## [What to do]
When you answer, give every record back exactly as written.

[Data provided]

Crystal	Space group	Case	Method	Remark	Result	experiment
tetragonal Nb2MoAu2	I4/mmm	-	MS-PBEl	-	cell volume per atom 16.9 A^3/atom	-
tetragonal Al4GaAs5	I-4	-	mBJ	-	calculated E_g^dir 2.602 eV	-
rhombohedral Ba2Pd6SiAs	R-3m	-	r2SCAN	-	E_form -0.74 eV atom⁻¹	-
SrCa2Al4O9	R32	-	r2SCAN	-	E_form -3.23 eV atom⁻¹	-
orthorhombic Nb7C2N5	Immm	-1% (010) biaxial strain	r2SCAN	-	cell parameter a 3.092 Å; unit-cell parameter b 4.420 Å; cell length c 22.00 Å; density 8.221 g/cm³; average distance from each atom to its closest neighbor 2.184 Å; shortest N–X distance (X in the first shell) 2.182 Å	-
chalcopyrite CuGaSe2	I-42d	-	PBEsol	-	median photon energy of the optical transitions 2.991 eV	-
orthorhombic LiTaO3	Pnma	under 3 GPa pressure	r2SCAN	-	calculated E_gap 3.39 eV	LiTaO3 (R3c) at ambient pressure: band gap 4.7 eV
C2H7N3S2	P-1	at 3 GPa	rVV10	-	cell volume per atom 8.8 A^3/atom	-
monoclinic Pb2BiTaO6	C2/m	-2% (100) biaxial strain	PBEsol	-	directionally averaged hole effective mass (harmonic mean) 0.478 mₑ; total energy per atom referenced to zero strain 10.36 meV per atom; avg. in-plane stress (+ = tension) -5.462 GPa	-
rhombohedral Sn2PSe2	R-3m	+1.6% strain along [11-20], no Poisson relaxation	r²SCAN+D3(BJ)	-	average distance from each atom to its closest neighbor 2.718 Å; shortest Sn–X distance (X in the first shell) 2.709 Å; longest center-to-vertex distance in the Sn coordination polyhedron 2.776 Å	-
hexagonal ScSnN	P-6m2	-	PET-MAD-S 1.6 (machine-learned potential)	without LO-TO splitting	highest-frequency Γ mode without LO–TO splitting 516 cm-1	-
trigonal InGeO3	P-31m	-	DD-r²SCANH	-	calculated E_gap 3.62 eV	-
triclinic C10H7Cl2NO3S	P-1	-	rVV10	-	cell volume per atom 11.9 A^3/atom	-
CsKNa2Te2	P21/m	-	optB88-vdW	-	calculated E_gap 1.95 eV	-
C14H4Br6N4	P-1	-	PET-MAD-S 1.6+D3(BJ) (machine-learned potential)	-	lowest zone-centre optic mode frequency (negative when imaginary) 32.33 cm-1	-
CaAg2GeS3Se	P21	-	r2SCAN	-	CBM effective mass 0.53 mₑ	-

[/Data provided]

## [Reply to the exercise]
Crystal	Space group	Case	Method	Remark	Result	experiment
tetragonal Nb2MoAu2	I4/mmm	-	MS-PBEl	-	cell volume per atom 16.9 A^3/atom	-
tetragonal Al4GaAs5	I-4	-	mBJ	-	calculated E_g^dir 2.602 eV	-
rhombohedral Ba2Pd6SiAs	R-3m	-	r2SCAN	-	E_form -0.74 eV atom⁻¹	-
SrCa2Al4O9	R32	-	r2SCAN	-	E_form -3.23 eV atom⁻¹	-
orthorhombic Nb7C2N5	Immm	-1% (010) biaxial strain	r2SCAN	-	cell parameter a 3.092 Å; unit-cell parameter b 4.420 Å; cell length c 22.00 Å; density 8.221 g/cm³; average distance from each atom to its closest neighbor 2.184 Å; shortest N–X distance (X in the first shell) 2.182 Å	-
chalcopyrite CuGaSe2	I-42d	-	PBEsol	-	median photon energy of the optical transitions 2.991 eV	-
orthorhombic LiTaO3	Pnma	under 3 GPa pressure	r2SCAN	-	calculated E_gap 3.39 eV	LiTaO3 (R3c) at ambient pressure: band gap 4.7 eV
C2H7N3S2	P-1	at 3 GPa	rVV10	-	cell volume per atom 8.8 A^3/atom	-
monoclinic Pb2BiTaO6	C2/m	-2% (100) biaxial strain	PBEsol	-	directionally averaged hole effective mass (harmonic mean) 0.478 mₑ; total energy per atom referenced to zero strain 10.36 meV per atom; avg. in-plane stress (+ = tension) -5.462 GPa	-
rhombohedral Sn2PSe2	R-3m	+1.6% strain along [11-20], no Poisson relaxation	r²SCAN+D3(BJ)	-	average distance from each atom to its closest neighbor 2.718 Å; shortest Sn–X distance (X in the first shell) 2.709 Å; longest center-to-vertex distance in the Sn coordination polyhedron 2.776 Å	-
hexagonal ScSnN	P-6m2	-	PET-MAD-S 1.6 (machine-learned potential)	without LO-TO splitting	highest-frequency Γ mode without LO–TO splitting 516 cm-1	-
trigonal InGeO3	P-31m	-	DD-r²SCANH	-	calculated E_gap 3.62 eV	-
triclinic C10H7Cl2NO3S	P-1	-	rVV10	-	cell volume per atom 11.9 A^3/atom	-
CsKNa2Te2	P21/m	-	optB88-vdW	-	calculated E_gap 1.95 eV	-
C14H4Br6N4	P-1	-	PET-MAD-S 1.6+D3(BJ) (machine-learned potential)	-	lowest zone-centre optic mode frequency (negative when imaginary) 32.33 cm-1	-
CaAg2GeS3Se	P21	-	r2SCAN	-	CBM effective mass 0.53 mₑ	-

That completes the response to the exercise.